## YOUR ASSIGNMENT
Looking at the entries, how many lines hold the word "frequency"? State the number by itself.

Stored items
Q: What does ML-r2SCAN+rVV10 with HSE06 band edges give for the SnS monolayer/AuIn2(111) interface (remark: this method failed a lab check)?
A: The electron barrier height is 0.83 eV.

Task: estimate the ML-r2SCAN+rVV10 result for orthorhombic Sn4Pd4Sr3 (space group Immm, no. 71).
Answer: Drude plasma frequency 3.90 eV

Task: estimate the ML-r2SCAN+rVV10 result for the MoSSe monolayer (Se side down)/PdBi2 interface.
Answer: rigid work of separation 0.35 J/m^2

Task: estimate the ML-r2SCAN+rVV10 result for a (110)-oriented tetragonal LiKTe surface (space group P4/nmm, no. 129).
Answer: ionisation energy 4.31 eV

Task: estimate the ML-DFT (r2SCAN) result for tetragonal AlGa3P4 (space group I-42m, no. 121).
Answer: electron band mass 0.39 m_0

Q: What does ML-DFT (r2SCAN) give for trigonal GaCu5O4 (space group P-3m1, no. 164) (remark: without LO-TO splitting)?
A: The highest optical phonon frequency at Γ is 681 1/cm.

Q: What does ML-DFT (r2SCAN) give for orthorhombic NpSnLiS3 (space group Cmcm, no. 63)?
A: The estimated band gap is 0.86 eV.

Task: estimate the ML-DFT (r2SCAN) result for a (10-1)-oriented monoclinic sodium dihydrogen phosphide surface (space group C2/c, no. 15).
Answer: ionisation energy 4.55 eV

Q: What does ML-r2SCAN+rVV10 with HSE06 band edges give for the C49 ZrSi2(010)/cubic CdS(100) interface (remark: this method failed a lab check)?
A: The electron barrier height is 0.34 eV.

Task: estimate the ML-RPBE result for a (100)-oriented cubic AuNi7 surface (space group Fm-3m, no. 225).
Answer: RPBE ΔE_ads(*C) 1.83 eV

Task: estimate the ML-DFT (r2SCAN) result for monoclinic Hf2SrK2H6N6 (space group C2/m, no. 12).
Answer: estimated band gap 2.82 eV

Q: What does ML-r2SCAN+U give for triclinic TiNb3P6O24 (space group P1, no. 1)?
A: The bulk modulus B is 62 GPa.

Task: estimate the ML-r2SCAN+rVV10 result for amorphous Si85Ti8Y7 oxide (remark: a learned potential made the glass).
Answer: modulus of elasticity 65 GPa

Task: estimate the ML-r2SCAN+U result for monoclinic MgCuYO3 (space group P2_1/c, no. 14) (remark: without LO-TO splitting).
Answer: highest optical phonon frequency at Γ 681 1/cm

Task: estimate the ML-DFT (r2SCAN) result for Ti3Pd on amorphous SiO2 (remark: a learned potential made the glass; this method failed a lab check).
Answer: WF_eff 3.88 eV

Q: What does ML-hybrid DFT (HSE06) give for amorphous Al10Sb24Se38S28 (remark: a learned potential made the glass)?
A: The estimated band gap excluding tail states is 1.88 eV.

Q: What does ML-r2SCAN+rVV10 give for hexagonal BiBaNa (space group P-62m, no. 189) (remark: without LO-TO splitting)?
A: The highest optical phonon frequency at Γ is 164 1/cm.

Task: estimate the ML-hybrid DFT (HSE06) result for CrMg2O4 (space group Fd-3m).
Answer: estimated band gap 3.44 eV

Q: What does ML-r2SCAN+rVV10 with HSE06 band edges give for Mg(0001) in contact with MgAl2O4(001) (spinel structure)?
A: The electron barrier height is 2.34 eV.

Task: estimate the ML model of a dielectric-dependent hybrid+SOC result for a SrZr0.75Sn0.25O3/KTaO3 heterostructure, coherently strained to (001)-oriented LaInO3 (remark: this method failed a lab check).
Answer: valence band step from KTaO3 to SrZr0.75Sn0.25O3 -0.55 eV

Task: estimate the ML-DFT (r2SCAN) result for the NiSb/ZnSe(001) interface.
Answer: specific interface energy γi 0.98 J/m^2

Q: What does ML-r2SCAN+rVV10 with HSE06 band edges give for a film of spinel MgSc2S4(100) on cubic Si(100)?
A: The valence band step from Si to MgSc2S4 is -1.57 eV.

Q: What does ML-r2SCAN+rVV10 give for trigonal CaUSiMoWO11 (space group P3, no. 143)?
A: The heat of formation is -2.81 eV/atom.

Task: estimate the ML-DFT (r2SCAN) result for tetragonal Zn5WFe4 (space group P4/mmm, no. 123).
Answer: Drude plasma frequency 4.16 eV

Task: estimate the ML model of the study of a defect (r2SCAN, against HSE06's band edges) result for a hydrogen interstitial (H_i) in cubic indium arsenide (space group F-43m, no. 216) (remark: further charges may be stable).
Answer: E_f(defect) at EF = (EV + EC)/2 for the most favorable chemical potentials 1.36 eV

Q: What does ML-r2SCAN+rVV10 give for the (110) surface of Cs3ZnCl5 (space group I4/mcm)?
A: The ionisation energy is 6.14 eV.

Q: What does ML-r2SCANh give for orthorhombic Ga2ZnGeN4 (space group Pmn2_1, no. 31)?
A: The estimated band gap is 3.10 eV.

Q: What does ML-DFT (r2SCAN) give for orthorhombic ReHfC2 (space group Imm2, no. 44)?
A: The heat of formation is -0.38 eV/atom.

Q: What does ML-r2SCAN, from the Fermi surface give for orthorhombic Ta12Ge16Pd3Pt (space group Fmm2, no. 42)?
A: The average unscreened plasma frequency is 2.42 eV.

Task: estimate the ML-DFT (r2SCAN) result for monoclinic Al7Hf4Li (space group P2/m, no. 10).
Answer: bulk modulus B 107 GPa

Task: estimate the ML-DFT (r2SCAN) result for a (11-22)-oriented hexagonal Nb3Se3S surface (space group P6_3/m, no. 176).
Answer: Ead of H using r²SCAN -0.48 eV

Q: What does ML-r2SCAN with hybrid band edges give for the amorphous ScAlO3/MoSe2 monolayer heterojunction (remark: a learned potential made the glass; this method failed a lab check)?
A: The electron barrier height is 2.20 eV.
==
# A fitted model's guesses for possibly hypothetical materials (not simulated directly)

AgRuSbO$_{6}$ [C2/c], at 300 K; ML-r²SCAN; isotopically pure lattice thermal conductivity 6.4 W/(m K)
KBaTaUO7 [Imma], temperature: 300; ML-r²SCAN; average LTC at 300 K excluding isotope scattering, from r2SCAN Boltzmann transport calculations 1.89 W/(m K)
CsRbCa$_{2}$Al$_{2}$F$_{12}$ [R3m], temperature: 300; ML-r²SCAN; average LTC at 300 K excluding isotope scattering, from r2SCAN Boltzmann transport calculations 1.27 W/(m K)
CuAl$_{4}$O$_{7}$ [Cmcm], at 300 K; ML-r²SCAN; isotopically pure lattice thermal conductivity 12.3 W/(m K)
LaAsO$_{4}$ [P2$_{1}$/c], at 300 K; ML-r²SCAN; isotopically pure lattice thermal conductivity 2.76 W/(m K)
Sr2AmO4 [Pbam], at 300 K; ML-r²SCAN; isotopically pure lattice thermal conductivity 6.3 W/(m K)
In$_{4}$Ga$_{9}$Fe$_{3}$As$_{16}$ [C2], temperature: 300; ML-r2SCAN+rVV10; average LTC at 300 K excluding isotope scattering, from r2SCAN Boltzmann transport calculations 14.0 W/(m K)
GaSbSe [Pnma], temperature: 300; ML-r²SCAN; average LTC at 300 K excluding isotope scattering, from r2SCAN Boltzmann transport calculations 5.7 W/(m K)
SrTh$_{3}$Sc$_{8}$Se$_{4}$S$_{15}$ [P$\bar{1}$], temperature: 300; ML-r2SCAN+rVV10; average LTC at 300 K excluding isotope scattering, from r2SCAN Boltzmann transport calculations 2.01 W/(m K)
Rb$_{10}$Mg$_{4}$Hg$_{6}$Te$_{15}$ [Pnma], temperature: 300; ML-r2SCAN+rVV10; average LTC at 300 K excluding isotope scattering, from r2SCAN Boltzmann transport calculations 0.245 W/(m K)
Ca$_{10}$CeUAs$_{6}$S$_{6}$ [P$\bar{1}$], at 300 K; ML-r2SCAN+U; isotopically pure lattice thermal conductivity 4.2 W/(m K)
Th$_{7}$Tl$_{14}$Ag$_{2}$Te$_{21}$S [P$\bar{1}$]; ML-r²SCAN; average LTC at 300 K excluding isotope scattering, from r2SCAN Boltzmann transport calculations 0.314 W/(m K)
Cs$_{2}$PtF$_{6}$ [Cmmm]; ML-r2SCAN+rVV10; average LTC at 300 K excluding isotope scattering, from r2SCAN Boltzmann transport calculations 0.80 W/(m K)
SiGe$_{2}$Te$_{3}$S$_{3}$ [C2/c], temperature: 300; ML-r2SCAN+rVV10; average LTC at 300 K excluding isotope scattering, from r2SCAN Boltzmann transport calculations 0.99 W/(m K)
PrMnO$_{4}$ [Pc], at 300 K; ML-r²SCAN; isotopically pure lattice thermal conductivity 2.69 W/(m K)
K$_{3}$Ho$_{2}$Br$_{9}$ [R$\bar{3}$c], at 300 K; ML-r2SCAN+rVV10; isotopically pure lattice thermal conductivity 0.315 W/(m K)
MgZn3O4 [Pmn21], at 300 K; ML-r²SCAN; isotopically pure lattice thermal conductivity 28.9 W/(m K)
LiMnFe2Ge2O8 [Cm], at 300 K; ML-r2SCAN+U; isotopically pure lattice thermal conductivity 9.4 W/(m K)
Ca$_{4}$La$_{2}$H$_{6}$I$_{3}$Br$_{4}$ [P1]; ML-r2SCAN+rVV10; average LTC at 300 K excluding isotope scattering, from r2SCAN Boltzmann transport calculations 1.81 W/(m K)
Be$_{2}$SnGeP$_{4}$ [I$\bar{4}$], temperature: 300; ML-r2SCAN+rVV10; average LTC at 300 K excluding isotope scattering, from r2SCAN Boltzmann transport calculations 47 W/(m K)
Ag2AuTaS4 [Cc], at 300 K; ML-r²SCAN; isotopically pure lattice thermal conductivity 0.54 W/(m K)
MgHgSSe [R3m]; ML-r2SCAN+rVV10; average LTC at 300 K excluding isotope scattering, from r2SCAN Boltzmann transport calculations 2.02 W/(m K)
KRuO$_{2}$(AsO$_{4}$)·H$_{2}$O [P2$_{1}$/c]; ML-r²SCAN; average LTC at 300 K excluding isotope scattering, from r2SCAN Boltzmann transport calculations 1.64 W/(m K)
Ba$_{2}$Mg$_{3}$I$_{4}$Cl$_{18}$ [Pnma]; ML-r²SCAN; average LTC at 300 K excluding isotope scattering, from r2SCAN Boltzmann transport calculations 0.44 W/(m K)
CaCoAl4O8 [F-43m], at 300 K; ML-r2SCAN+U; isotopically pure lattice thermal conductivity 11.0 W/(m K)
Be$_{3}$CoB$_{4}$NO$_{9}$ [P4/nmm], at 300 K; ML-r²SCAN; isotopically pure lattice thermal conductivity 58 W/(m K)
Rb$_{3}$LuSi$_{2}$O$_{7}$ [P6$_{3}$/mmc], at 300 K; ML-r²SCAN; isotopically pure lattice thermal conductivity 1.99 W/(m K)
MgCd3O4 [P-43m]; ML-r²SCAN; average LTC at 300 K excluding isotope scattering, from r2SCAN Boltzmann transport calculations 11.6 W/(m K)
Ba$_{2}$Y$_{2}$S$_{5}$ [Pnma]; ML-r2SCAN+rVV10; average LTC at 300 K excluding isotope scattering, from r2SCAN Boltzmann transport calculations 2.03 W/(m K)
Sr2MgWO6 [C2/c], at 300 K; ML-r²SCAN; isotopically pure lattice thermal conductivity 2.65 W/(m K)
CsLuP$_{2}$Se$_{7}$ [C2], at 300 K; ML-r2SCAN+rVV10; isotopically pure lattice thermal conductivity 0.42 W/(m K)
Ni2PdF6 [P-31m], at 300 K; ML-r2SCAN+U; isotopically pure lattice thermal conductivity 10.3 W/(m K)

## WRITTEN RESPONSE
6